* Action item
The exercise asks for every line of the data to be reproduced exactly.

/---

Simulation summary

HISS run on LiSrRhF6 (P312) (remark: doubtful) finished: hole mass (harmonic mean over directions) = 6.244 m_e
PBEsol run on ZnSiGeO5 (C2/c, No. 15) (remark: doubtful) finished: hole mass (harmonic mean over directions) = 2.438 m_e
r2SCAN run on ordered CdS0.2Se0.8 (R3m, No. 160) finished: hole mass (harmonic mean over directions) = 0.267 m_e
r2SCAN run on NaBTiO4 (I-4, No. 82) (remark: doubtful) finished: hole mass (harmonic mean over directions) = 3.577 m_e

Simulation summary

- Y$_6$GaAs$_2$, (10$\bar{1}$0)-oriented slab, about 14 Å thick (on the ordered crystal's own axes), with La for the outermost Y: r2SCAN calculated band gap E$_g$ 0.0 eV
- MgCu$_2$In$_2$S$_5$ (space group No. 8), (0 1 0) face, 3.9 Å film: r2SCAN mean nearest-neighbour (NN) spacing 2.286 angstrom, slab thickness between the outermost nuclei 3.456 angstrom, separation of the closest pair of atoms 2.229 angstrom
- TiCoNiZn (space group F-43m): r²SCAN+rVV10 heat of formation -0.3 eV per atom
- Ca$_2$BiS (space group No. 166): LDA electronic density of states near the Fermi level (within about 0.2 eV) 0.332 states/eV per atom, mean carrier speed at the Fermi energy 6.075 10⁵ m/s
- InAl$_3$As$_3$Sb (space group No. 8), (0 1 0) face, 10.4 Å film: r2SCAN VBM depth below vacuum 5.4 eV
- Zr3ZnIn2 (space group P4/mmm), (110) surface, 6.5 Å film: HISS work function φ 3.8 eV
- YbCu$_4$Al$_8$ (space group No. 71), neutral ytterbium on the copper site, 26-atom cell: r2SCAN mean outward displacement of first-shell atoms from the defect site 0.128 angstrom, largest displacement of a host atom 0.162 angstrom
- Y4SiGeTe2 (space group P2/m), As substituting for Te (site 1 of 2), 1 in 8: HSE06 electronic density of states near the Fermi level (within about 0.4 eV) 0.229 states/eV per atom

\---

* Written reply
Simulation summary

HISS run on LiSrRhF6 (P312) (remark: doubtful) finished: hole mass (harmonic mean over directions) = 6.244 m_e
PBEsol run on ZnSiGeO5 (C2/c, No. 15) (remark: doubtful) finished: hole mass (harmonic mean over directions) = 2.438 m_e
r2SCAN run on ordered CdS0.2Se0.8 (R3m, No. 160) finished: hole mass (harmonic mean over directions) = 0.267 m_e
r2SCAN run on NaBTiO4 (I-4, No. 82) (remark: doubtful) finished: hole mass (harmonic mean over directions) = 3.577 m_e

Simulation summary

- Y$_6$GaAs$_2$, (10$\bar{1}$0)-oriented slab, about 14 Å thick (on the ordered crystal's own axes), with La for the outermost Y: r2SCAN calculated band gap E$_g$ 0.0 eV
- MgCu$_2$In$_2$S$_5$ (space group No. 8), (0 1 0) face, 3.9 Å film: r2SCAN mean nearest-neighbour (NN) spacing 2.286 angstrom, slab thickness between the outermost nuclei 3.456 angstrom, separation of the closest pair of atoms 2.229 angstrom
- TiCoNiZn (space group F-43m): r²SCAN+rVV10 heat of formation -0.3 eV per atom
- Ca$_2$BiS (space group No. 166): LDA electronic density of states near the Fermi level (within about 0.2 eV) 0.332 states/eV per atom, mean carrier speed at the Fermi energy 6.075 10⁵ m/s
- InAl$_3$As$_3$Sb (space group No. 8), (0 1 0) face, 10.4 Å film: r2SCAN VBM depth below vacuum 5.4 eV
- Zr3ZnIn2 (space group P4/mmm), (110) surface, 6.5 Å film: HISS work function φ 3.8 eV
- YbCu$_4$Al$_8$ (space group No. 71), neutral ytterbium on the copper site, 26-atom cell: r2SCAN mean outward displacement of first-shell atoms from the defect site 0.128 angstrom, largest displacement of a host atom 0.162 angstrom
- Y4SiGeTe2 (space group P2/m), As substituting for Te (site 1 of 2), 1 in 8: HSE06 electronic density of states near the Fermi level (within about 0.4 eV) 0.229 states/eV per atom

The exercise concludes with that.